Exercise directions – Starting at the line with "hexagonal MoN(11-20)/rhombohedral Sb2Te3(0001)" and going on through the line with "energy gain upon", reproduce each line in the records below exactly and nothing more.
##### Entries supplied
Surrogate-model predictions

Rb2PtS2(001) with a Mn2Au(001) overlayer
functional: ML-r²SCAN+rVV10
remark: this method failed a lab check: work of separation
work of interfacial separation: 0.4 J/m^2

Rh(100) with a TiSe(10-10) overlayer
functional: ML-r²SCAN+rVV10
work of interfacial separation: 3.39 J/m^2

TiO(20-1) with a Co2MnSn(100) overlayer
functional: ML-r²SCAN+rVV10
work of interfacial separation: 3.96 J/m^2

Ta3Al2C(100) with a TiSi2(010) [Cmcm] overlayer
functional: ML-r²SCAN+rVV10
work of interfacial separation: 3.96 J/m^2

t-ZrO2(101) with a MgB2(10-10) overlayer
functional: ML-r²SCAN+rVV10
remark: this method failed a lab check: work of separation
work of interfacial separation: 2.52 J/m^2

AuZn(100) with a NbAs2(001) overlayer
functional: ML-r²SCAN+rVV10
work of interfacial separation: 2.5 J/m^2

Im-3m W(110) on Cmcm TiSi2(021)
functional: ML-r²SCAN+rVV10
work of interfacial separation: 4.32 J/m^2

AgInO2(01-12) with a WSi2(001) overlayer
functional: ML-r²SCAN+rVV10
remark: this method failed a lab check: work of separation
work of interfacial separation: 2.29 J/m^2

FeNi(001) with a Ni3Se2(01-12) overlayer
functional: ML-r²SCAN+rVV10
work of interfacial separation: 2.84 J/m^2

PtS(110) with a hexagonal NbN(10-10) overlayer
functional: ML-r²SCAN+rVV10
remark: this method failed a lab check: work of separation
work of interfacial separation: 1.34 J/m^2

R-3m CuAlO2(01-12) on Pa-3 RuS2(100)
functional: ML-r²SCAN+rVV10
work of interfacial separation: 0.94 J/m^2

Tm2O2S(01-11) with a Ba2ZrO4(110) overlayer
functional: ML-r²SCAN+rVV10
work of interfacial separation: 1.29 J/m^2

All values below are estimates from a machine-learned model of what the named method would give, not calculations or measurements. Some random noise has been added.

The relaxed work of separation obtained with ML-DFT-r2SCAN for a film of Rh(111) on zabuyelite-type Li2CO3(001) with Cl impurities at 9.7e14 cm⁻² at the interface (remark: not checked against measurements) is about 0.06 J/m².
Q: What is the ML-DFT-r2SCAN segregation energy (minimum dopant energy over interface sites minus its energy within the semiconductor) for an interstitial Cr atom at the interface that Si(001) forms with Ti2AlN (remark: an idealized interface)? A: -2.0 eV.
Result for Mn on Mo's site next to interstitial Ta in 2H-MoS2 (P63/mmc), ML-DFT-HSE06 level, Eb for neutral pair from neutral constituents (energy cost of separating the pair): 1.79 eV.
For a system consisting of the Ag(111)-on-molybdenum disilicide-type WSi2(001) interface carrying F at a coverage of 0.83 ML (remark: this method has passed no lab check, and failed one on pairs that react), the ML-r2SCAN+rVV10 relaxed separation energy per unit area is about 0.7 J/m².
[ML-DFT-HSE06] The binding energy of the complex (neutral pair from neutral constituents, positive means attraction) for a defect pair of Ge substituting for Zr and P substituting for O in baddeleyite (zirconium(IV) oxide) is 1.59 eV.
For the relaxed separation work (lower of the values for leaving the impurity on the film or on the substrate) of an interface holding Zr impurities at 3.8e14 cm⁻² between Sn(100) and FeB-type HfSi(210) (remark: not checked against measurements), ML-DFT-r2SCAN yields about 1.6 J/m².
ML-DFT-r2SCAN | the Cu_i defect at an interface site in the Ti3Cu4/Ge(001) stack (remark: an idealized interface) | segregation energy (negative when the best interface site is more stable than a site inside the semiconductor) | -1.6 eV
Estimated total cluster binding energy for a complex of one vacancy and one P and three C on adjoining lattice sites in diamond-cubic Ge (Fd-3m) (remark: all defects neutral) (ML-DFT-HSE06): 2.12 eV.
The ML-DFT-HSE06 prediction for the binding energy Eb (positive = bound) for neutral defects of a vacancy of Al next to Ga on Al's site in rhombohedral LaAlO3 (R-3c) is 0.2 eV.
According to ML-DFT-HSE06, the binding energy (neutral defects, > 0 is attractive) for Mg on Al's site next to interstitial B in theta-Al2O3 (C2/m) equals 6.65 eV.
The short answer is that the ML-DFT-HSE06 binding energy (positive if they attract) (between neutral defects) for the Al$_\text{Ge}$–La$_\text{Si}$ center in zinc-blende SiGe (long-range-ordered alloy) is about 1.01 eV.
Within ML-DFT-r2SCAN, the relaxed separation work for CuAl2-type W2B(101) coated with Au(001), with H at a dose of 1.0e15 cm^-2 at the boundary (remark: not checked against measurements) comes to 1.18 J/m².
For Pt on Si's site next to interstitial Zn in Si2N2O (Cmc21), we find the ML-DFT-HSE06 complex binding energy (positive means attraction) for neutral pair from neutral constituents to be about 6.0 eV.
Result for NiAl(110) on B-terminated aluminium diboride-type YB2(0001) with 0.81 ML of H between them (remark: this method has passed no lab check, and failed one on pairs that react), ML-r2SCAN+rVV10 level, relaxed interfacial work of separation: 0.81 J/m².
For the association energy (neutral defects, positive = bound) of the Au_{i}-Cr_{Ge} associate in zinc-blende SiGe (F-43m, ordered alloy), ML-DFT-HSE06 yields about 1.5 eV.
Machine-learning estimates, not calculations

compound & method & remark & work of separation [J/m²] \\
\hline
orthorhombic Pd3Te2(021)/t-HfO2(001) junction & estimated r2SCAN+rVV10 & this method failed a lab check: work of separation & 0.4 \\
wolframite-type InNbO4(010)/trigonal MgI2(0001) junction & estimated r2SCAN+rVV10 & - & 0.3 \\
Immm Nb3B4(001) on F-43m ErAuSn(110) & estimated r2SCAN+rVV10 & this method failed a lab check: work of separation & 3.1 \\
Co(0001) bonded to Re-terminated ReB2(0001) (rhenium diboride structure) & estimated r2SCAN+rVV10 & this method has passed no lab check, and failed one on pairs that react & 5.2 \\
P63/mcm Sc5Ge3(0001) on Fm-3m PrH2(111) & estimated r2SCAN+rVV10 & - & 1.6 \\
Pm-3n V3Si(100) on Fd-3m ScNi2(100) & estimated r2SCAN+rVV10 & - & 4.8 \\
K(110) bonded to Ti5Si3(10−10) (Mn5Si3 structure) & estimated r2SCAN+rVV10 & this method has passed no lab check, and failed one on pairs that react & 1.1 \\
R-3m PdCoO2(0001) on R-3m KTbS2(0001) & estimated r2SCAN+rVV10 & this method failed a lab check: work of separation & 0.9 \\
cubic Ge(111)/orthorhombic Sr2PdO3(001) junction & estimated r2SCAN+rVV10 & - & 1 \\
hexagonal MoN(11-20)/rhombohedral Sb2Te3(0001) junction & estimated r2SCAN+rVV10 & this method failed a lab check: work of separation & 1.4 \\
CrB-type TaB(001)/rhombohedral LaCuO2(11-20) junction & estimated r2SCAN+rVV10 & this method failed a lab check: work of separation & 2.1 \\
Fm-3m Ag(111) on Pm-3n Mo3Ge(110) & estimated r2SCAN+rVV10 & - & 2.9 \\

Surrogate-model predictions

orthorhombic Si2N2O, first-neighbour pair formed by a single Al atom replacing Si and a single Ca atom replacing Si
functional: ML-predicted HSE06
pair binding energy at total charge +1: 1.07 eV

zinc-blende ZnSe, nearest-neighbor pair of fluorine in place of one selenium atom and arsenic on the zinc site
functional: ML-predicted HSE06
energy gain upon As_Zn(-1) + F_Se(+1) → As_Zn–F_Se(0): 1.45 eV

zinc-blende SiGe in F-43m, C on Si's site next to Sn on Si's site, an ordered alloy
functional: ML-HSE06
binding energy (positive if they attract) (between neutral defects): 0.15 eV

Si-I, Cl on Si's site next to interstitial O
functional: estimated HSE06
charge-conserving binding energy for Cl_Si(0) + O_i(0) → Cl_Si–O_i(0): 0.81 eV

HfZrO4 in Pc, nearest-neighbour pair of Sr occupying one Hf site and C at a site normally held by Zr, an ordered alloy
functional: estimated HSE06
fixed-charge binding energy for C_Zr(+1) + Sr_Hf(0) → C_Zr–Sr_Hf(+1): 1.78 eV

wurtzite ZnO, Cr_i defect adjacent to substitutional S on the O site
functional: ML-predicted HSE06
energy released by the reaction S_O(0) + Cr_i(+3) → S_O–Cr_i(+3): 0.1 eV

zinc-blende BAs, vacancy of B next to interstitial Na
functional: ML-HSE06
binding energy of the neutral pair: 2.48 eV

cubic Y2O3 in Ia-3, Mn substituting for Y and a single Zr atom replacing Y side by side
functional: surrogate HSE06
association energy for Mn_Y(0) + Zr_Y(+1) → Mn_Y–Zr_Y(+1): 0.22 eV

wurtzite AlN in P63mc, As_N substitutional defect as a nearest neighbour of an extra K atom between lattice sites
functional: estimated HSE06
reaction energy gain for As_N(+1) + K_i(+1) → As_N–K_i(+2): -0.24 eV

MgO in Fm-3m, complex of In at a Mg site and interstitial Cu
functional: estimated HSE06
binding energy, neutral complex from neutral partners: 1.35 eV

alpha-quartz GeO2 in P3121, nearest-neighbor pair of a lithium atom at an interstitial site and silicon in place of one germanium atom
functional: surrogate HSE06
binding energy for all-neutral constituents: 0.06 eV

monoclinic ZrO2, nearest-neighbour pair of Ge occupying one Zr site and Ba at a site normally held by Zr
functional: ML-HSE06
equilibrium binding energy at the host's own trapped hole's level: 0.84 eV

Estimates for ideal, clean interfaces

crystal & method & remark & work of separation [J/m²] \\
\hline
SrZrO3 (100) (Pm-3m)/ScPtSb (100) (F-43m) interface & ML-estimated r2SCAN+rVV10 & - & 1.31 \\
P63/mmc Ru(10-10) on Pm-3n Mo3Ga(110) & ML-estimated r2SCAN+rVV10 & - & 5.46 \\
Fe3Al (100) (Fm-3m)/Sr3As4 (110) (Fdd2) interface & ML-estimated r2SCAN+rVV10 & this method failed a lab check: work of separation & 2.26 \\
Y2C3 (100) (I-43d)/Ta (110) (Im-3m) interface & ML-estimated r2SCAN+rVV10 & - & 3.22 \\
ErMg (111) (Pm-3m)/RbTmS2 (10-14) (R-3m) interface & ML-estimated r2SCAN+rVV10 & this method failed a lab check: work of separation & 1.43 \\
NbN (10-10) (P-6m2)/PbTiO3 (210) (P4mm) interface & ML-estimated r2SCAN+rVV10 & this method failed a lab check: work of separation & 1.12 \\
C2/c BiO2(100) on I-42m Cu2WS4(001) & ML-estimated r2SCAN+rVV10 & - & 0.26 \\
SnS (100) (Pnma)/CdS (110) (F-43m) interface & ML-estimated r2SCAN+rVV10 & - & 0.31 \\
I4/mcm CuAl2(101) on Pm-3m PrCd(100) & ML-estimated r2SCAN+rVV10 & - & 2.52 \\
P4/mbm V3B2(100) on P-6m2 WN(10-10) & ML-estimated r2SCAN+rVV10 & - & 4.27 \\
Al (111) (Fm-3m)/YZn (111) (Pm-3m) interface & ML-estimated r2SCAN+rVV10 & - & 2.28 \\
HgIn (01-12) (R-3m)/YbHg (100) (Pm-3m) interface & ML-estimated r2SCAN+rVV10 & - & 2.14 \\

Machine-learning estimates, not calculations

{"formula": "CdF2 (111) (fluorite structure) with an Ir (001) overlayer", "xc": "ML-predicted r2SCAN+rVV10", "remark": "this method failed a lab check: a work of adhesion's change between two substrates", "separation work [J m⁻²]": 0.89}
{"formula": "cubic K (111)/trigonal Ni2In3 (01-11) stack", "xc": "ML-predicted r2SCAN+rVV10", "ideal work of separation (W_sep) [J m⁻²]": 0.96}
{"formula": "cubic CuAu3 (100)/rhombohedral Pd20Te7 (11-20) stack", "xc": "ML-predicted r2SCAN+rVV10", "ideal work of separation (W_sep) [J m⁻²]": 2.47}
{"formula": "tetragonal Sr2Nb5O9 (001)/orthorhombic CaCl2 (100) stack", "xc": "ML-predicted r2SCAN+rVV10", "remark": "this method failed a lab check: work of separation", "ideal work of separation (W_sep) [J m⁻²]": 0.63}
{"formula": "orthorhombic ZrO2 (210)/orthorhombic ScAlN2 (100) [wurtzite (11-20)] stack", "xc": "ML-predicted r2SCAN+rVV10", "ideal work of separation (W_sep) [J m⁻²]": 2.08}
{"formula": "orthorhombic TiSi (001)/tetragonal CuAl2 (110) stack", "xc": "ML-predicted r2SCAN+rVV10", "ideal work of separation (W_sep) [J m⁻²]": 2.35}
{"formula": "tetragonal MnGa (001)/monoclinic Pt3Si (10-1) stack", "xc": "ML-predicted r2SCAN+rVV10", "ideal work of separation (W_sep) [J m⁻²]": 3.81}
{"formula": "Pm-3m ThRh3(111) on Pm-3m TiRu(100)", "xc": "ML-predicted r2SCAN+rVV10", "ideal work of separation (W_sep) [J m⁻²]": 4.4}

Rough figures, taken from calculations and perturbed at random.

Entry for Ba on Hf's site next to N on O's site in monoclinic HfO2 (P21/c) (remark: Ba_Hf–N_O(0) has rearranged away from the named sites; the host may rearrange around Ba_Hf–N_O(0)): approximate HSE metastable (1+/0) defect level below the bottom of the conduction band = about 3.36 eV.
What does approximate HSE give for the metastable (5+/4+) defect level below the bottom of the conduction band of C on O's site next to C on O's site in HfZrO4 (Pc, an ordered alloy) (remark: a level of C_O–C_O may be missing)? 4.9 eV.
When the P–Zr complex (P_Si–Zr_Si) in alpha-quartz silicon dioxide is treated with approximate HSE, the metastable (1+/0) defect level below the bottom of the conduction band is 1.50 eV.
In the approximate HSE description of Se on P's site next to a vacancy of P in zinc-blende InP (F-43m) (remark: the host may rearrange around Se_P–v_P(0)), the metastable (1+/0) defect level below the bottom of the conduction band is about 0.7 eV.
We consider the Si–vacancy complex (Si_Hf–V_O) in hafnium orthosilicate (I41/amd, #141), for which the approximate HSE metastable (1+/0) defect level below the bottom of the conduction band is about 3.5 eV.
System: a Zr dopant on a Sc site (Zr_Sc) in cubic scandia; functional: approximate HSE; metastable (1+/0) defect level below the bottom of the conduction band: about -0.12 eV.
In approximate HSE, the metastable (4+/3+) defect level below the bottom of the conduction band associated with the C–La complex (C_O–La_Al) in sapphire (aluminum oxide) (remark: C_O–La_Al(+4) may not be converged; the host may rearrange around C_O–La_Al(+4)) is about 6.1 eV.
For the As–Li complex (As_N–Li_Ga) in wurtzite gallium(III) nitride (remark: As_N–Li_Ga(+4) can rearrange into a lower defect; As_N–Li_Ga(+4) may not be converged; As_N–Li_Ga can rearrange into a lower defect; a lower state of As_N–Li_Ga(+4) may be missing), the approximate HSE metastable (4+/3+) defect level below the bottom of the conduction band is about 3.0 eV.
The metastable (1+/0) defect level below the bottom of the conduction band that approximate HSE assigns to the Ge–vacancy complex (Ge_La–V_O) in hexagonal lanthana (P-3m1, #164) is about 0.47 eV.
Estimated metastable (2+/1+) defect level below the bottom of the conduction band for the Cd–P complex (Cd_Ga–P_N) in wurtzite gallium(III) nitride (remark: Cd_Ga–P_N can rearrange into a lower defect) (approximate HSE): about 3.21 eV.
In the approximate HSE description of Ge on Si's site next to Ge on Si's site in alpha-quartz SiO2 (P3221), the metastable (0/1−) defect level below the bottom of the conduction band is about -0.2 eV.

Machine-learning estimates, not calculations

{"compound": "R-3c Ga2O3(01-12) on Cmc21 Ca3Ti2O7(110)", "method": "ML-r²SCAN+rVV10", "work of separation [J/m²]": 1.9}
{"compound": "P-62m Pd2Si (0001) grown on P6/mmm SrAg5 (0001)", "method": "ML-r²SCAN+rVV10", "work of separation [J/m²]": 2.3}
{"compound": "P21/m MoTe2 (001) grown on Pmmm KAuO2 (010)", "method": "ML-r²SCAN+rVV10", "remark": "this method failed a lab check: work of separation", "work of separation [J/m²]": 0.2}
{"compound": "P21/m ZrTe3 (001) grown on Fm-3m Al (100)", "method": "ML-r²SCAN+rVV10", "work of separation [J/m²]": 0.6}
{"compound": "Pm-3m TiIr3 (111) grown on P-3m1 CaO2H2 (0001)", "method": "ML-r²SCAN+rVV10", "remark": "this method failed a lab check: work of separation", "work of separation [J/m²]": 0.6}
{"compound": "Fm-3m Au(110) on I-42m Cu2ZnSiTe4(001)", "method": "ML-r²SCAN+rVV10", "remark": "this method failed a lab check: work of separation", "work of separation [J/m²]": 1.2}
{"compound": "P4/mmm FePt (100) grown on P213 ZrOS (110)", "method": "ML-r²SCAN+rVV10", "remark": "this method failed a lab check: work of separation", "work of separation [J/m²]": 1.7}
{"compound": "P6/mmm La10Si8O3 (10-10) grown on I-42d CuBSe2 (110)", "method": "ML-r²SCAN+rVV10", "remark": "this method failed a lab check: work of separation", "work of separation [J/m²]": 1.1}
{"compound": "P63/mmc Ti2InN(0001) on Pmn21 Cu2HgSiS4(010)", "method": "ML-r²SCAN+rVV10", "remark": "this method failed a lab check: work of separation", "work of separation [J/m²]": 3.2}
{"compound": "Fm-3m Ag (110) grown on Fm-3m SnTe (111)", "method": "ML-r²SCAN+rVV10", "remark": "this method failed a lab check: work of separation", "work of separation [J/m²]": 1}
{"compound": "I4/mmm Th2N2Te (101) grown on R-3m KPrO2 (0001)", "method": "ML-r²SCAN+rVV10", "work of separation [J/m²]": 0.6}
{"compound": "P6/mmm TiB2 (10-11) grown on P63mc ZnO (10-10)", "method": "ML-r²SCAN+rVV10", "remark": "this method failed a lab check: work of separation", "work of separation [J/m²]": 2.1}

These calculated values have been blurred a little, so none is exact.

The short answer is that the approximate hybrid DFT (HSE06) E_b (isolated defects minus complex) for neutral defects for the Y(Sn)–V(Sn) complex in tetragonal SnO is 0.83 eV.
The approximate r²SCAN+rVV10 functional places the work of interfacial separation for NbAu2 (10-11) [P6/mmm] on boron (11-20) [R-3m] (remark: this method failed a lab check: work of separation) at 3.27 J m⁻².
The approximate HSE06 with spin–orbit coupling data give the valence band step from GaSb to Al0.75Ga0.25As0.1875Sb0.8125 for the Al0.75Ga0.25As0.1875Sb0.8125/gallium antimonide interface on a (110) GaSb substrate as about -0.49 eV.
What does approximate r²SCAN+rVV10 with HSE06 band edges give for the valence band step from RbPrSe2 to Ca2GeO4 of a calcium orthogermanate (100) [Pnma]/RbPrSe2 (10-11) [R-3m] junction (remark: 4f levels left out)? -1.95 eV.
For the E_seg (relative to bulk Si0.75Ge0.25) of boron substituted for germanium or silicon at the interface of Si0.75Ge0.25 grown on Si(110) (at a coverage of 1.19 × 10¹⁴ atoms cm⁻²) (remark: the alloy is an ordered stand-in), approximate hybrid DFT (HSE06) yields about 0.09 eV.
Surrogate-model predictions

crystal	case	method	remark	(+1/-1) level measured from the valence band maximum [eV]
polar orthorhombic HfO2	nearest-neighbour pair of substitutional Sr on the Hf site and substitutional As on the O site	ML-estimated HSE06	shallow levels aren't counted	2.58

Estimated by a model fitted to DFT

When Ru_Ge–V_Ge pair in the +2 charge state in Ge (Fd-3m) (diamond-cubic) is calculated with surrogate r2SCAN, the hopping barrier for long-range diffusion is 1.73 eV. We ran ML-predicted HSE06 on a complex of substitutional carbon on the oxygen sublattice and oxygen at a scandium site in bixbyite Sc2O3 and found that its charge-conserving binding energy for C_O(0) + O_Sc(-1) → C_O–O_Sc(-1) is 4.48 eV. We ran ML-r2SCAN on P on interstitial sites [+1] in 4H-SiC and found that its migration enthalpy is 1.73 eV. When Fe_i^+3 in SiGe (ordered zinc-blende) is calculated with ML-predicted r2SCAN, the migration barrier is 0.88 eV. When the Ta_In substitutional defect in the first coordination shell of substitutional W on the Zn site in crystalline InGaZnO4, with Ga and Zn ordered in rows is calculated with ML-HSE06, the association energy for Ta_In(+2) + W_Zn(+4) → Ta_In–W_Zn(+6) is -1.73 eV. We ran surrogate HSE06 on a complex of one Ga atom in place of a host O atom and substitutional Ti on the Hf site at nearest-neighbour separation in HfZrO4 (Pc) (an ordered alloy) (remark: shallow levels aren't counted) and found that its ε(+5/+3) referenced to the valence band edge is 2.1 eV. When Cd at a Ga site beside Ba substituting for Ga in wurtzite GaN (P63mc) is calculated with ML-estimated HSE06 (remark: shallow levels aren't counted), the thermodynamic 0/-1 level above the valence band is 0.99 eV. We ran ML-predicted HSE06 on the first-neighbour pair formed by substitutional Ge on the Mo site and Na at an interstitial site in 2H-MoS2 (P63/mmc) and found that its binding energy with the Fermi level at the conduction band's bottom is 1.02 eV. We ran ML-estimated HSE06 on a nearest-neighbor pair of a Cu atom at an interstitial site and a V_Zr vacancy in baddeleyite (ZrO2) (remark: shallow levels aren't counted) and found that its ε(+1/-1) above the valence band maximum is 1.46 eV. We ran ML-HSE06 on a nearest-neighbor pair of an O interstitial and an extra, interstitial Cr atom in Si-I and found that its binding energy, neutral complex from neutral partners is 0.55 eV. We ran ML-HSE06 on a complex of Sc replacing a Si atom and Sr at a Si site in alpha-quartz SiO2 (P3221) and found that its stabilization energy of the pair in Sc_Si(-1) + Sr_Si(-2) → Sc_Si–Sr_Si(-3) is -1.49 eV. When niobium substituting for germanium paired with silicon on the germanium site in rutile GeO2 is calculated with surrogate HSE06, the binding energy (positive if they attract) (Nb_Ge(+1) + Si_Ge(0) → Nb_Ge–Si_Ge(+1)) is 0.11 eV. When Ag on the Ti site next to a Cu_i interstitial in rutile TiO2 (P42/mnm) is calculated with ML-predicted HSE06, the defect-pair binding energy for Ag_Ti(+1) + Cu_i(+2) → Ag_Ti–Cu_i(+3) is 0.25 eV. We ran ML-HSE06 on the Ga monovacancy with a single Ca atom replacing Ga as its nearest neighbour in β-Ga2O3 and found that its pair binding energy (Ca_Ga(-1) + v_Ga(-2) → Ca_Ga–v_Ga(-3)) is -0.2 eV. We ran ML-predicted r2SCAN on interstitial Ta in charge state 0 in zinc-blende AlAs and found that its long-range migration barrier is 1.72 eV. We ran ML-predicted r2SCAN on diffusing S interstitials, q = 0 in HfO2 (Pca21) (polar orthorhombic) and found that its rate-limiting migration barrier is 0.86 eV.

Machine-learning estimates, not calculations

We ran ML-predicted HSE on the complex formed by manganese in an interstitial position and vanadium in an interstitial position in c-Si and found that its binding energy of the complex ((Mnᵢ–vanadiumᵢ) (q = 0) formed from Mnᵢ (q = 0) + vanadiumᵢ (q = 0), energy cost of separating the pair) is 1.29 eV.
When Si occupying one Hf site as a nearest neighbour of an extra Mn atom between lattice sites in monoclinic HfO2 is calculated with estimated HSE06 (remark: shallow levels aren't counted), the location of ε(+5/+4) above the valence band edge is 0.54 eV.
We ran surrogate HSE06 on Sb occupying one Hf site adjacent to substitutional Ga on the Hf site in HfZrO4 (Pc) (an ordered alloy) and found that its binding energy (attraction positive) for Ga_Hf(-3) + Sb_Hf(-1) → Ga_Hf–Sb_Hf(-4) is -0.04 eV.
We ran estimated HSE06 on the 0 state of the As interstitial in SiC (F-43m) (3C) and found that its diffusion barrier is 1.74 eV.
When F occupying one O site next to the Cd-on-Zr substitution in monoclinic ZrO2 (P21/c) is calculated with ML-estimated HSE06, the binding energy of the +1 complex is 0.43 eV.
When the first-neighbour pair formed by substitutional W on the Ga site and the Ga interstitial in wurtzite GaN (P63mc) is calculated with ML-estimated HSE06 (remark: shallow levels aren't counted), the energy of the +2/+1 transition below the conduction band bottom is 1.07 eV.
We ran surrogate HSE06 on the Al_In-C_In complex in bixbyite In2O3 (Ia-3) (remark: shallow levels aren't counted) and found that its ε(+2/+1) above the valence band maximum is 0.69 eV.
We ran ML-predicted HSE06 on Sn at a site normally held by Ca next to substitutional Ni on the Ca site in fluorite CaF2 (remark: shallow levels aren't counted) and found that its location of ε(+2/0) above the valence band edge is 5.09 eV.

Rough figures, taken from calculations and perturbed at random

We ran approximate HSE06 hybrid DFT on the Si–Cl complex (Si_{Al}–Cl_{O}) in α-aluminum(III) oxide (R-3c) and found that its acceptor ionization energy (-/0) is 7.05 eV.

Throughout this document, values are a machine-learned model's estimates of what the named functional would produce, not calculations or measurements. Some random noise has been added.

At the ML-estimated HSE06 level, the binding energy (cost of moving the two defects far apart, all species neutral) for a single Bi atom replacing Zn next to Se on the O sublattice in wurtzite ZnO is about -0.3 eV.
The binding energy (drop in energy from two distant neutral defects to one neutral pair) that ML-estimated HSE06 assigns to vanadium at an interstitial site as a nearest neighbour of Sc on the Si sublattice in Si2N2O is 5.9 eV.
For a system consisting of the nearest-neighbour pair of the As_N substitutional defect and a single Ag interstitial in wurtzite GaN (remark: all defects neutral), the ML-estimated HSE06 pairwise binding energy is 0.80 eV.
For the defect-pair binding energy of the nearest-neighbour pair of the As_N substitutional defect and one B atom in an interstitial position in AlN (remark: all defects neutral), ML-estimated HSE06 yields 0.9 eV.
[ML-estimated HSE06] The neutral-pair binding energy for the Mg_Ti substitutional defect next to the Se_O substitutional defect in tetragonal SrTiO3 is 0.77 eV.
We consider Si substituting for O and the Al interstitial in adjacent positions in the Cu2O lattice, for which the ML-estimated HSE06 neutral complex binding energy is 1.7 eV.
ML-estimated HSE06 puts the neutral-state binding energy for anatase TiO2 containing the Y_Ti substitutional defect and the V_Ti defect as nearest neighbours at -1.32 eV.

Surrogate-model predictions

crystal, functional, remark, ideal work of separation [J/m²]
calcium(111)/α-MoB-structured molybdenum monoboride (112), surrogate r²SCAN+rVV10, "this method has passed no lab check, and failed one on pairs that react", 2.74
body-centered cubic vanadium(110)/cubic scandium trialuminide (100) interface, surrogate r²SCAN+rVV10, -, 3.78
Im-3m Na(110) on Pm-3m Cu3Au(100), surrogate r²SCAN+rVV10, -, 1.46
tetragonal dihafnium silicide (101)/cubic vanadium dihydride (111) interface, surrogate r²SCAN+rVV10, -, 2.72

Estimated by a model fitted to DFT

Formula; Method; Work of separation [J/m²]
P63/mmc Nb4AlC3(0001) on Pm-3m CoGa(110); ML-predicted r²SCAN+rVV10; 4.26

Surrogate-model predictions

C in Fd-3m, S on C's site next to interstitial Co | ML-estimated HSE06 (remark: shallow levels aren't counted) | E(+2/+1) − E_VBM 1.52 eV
##########
Result for this exercise –
hexagonal MoN(11-20)/rhombohedral Sb2Te3(0001) junction & estimated r2SCAN+rVV10 & this method failed a lab check: work of separation & 1.4 \\
CrB-type TaB(001)/rhombohedral LaCuO2(11-20) junction & estimated r2SCAN+rVV10 & this method failed a lab check: work of separation & 2.1 \\
Fm-3m Ag(111) on Pm-3n Mo3Ge(110) & estimated r2SCAN+rVV10 & - & 2.9 \\

Surrogate-model predictions

orthorhombic Si2N2O, first-neighbour pair formed by a single Al atom replacing Si and a single Ca atom replacing Si
functional: ML-predicted HSE06
pair binding energy at total charge +1: 1.07 eV

zinc-blende ZnSe, nearest-neighbor pair of fluorine in place of one selenium atom and arsenic on the zinc site
functional: ML-predicted HSE06
energy gain upon As_Zn(-1) + F_Se(+1) → As_Zn–F_Se(0): 1.45 eV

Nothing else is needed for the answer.